__Task objective__
Once you reach the line containing "3.108 10⁵ m/s" in the entries below, write out that line and each one after it down to the line containing "Computed values", exactly and with nothing added.
*** Recorded information ***
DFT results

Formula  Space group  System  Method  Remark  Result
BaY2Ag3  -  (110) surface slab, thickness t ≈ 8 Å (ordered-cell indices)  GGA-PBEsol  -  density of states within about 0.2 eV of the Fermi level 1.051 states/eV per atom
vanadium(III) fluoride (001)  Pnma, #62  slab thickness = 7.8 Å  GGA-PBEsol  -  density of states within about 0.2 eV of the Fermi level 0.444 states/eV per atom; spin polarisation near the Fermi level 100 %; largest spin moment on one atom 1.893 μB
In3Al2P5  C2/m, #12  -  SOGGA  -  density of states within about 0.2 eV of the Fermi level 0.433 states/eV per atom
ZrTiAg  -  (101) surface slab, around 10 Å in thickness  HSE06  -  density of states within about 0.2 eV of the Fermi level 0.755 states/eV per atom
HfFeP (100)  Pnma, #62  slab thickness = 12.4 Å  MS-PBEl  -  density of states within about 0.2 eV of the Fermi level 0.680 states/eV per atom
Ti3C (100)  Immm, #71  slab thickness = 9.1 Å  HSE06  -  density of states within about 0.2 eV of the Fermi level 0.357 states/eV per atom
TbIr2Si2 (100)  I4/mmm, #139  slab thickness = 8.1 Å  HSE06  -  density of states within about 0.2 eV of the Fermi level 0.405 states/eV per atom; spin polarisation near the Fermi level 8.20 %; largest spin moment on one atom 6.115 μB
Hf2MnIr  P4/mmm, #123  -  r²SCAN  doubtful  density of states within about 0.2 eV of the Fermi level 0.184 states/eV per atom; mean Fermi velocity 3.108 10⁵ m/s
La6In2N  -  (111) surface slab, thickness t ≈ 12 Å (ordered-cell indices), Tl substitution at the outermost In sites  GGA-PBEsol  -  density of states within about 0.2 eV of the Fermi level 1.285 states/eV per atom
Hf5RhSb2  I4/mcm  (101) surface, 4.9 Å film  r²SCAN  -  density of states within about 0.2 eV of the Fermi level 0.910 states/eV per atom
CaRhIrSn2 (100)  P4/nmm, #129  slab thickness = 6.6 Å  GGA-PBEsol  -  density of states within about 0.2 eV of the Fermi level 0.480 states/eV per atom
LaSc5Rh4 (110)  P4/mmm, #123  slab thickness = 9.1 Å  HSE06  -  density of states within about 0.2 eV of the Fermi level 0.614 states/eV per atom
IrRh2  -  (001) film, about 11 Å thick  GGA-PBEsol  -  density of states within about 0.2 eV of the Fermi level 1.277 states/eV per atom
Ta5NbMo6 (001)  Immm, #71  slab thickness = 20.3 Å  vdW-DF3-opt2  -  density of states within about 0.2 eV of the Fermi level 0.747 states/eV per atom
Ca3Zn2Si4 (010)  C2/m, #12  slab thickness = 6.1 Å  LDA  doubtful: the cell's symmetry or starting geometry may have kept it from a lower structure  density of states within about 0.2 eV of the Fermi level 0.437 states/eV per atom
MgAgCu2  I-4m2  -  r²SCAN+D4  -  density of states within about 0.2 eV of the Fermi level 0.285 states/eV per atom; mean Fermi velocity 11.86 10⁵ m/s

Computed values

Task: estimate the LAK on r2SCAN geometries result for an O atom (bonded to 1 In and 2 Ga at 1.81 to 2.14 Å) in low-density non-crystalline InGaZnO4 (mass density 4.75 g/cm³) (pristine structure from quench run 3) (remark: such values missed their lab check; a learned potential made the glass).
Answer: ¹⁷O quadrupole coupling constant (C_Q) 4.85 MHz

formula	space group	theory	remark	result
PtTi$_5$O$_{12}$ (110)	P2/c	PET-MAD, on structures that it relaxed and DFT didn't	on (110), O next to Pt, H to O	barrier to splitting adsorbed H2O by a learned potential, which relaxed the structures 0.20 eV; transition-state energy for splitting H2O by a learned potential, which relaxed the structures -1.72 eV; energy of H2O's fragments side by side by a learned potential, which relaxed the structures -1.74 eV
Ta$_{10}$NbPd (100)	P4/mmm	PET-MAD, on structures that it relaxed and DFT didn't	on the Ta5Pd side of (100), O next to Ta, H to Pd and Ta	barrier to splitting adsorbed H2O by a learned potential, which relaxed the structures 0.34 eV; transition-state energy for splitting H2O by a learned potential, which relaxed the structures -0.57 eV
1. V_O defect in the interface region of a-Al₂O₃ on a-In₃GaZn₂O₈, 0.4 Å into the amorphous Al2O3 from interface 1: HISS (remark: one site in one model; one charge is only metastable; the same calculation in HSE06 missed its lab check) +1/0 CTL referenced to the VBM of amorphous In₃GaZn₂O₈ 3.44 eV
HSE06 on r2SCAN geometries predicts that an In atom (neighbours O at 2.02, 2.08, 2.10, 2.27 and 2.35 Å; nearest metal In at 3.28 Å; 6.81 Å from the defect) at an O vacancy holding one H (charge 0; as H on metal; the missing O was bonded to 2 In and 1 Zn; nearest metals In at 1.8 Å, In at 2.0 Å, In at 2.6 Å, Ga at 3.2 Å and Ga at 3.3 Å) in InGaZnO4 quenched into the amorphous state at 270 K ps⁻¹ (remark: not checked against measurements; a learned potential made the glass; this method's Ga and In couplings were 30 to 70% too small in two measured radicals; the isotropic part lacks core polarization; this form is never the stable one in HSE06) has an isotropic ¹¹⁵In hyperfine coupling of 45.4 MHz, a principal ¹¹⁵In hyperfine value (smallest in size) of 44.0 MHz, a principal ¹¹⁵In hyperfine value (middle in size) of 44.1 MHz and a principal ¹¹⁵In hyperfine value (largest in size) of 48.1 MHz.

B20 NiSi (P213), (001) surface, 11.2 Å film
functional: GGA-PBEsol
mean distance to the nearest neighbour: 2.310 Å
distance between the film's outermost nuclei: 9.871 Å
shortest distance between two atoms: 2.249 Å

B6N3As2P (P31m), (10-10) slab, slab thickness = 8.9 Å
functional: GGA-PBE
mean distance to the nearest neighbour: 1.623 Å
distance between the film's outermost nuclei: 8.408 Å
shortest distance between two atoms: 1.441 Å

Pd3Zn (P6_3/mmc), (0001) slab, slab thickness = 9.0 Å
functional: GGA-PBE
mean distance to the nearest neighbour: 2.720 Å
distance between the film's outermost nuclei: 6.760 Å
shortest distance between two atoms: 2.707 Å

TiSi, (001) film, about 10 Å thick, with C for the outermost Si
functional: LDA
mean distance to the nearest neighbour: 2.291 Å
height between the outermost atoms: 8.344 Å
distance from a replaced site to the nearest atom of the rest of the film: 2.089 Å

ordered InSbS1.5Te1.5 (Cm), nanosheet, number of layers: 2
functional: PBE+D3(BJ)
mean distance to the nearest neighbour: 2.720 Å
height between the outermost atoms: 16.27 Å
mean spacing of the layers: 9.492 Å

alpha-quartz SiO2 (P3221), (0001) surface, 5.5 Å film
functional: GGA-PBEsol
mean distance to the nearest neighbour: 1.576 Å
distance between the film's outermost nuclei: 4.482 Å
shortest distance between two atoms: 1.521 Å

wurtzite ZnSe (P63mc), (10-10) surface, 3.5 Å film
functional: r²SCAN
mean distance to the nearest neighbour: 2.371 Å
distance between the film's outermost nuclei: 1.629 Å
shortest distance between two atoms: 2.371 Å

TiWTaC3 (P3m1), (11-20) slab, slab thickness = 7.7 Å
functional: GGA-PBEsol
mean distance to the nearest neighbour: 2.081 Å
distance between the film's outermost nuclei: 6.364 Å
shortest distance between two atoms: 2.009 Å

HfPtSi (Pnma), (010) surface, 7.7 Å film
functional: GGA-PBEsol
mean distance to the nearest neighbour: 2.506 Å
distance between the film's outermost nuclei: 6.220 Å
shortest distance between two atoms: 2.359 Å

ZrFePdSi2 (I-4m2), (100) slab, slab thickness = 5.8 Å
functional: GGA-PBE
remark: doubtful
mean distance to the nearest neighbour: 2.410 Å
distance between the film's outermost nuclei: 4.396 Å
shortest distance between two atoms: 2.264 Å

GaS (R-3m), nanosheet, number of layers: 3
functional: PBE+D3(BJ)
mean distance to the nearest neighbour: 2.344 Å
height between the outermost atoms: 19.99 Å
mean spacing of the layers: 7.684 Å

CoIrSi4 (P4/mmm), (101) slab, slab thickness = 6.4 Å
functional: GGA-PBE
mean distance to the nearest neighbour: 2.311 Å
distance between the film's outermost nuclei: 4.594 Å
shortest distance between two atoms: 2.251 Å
*** End of Recorded information ***
__Reply__
Hf2MnIr  P4/mmm, #123  -  r²SCAN  doubtful  density of states within about 0.2 eV of the Fermi level 0.184 states/eV per atom; mean Fermi velocity 3.108 10⁵ m/s
La6In2N  -  (111) surface slab, thickness t ≈ 12 Å (ordered-cell indices), Tl substitution at the outermost In sites  GGA-PBEsol  -  density of states within about 0.2 eV of the Fermi level 1.285 states/eV per atom
Hf5RhSb2  I4/mcm  (101) surface, 4.9 Å film  r²SCAN  -  density of states within about 0.2 eV of the Fermi level 0.910 states/eV per atom
CaRhIrSn2 (100)  P4/nmm, #129  slab thickness = 6.6 Å  GGA-PBEsol  -  density of states within about 0.2 eV of the Fermi level 0.480 states/eV per atom
LaSc5Rh4 (110)  P4/mmm, #123  slab thickness = 9.1 Å  HSE06  -  density of states within about 0.2 eV of the Fermi level 0.614 states/eV per atom
IrRh2  -  (001) film, about 11 Å thick  GGA-PBEsol  -  density of states within about 0.2 eV of the Fermi level 1.277 states/eV per atom
Ta5NbMo6 (001)  Immm, #71  slab thickness = 20.3 Å  vdW-DF3-opt2  -  density of states within about 0.2 eV of the Fermi level 0.747 states/eV per atom
Ca3Zn2Si4 (010)  C2/m, #12  slab thickness = 6.1 Å  LDA  doubtful: the cell's symmetry or starting geometry may have kept it from a lower structure  density of states within about 0.2 eV of the Fermi level 0.437 states/eV per atom
MgAgCu2  I-4m2  -  r²SCAN+D4  -  density of states within about 0.2 eV of the Fermi level 0.285 states/eV per atom; mean Fermi velocity 11.86 10⁵ m/s

Computed values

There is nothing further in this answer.